HOW TO COMPLETE THIS TASK
Please copy out each line of the entries in which "mass" appears.

DATA FOR ANALYSIS
DFT results

## HgCaOSe (P3m1)
GGA-PBEsol results
remark: doubtful: the gap is so narrow that the bands may be inverted
CBM effective mass: 0.07 m0

## W2Mo2Se3Te5 (Pm), uniaxial [010] strain of +1.5%
PBE+D3(BJ) results
V/N: 22.7 Å³/atom

## Ta4MoS10, two-dimensional crystal, both in-plane lattice constants changed by +3.2%
r2SCAN meta-GGA results
workfunction: 6.08 eV

## Sr2ZrVO6 (P4/mmm), +1.5% biaxial strain in the (001) plane
GGA-PBE results
cell parameter a: 5.755 Å
c-axis lattice parameter: 4.022 Å
mass density: 5.154 g/cm³
average nearest-neighbour interatomic distance: 2.154 Å
shortest Sr–X distance (X in the first shell): 2.862 Å
longest center-to-vertex distance in the Sr coordination polyhedron: 2.877 Å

Simulation summary

Sc2TeSe (P-6m2), +1.5% uniaxial strain along [0001] / rSCAN / density of states within about 0.2 eV of the Fermi energy: 0.668 states/eV per atom / Fermi velocity averaged over the Fermi surface: 3.081 10⁵ m/s / E_strained − E_unstrained: 1.353 meV/atom / uniaxial normal stress (compression negative): 1.242 GPa
Fe1 Mn1 Ni10 (#12) / MEAM (force field) / mean atomic volume: 11 Å³/atom
As1 Ga1 In4 N4 (#8) / DFT-HSE06 / calculated energy band gap: 0.0 eV
La4SiGeS2 (I-4m2) / DFT-PBEsol / formation enthalpy: -1.5 eV per atom
GaAl3As4 (P-43m), -1.5% biaxial strain in the (001) plane / DFT-PBEsol / mean atomic volume: 23 Å³/atom
Bi1 La1 Li2 S3 Se1 (#6) / rSCAN (remark: doubtful: it includes the strain energy of another functional's geometry) / formation enthalpy: -1.4 eV per atom
Ca4 Co1 (#221) / DFT-r2SCAN (remark: without LO-TO splitting) / highest optical phonon frequency at Γ: 200 1/cm
ordered Hf0.5Ti0.5Al2 (#216) / SCAN / formation enthalpy: -0.4 eV per atom
cesium triiodide (CsI3) (#166) / DFT-r2SCAN / mean electronic dielectric constant ε_∞: 4.054 / polarization-averaged long-wavelength refractive index: 2.014
Cd6 S1 Se4 Te1 (#156) / DFT-PBEsol / bulk modulus B_0: 51 GPa
Zn8Se3Te5 (P3m1) / DFT-PBEsol / formation enthalpy: -0.5 eV per atom
AgTlI4 (I-4), at 3 GPa / DFT-PBEsol / calculated energy band gap: 0.2 eV
Mg1 Mo2 Rh3 (#123) / DFT-r2SCAN / lattice constant a: 2.805 angstrom / c lattice constant: 11.15 angstrom / crystal density: 9.936 g/cc / average nearest-neighbor distance: 2.692 angstrom
O1 Pb2 Sn1 Sr1 (#123) / DFT-HSE06 / formation enthalpy: -0.7 eV per atom
ordered TaAs0.5P0.5 (#160) / DFT-HSE06 / calculated energy band gap: 0.0 eV
Mg1 Pb2 S1 Se3 Sn1 (#6) / DFT-HSE06 / formation enthalpy: -0.7 eV per atom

WRITTEN RESPONSE
CBM effective mass: 0.07 m0
mass density: 5.154 g/cm³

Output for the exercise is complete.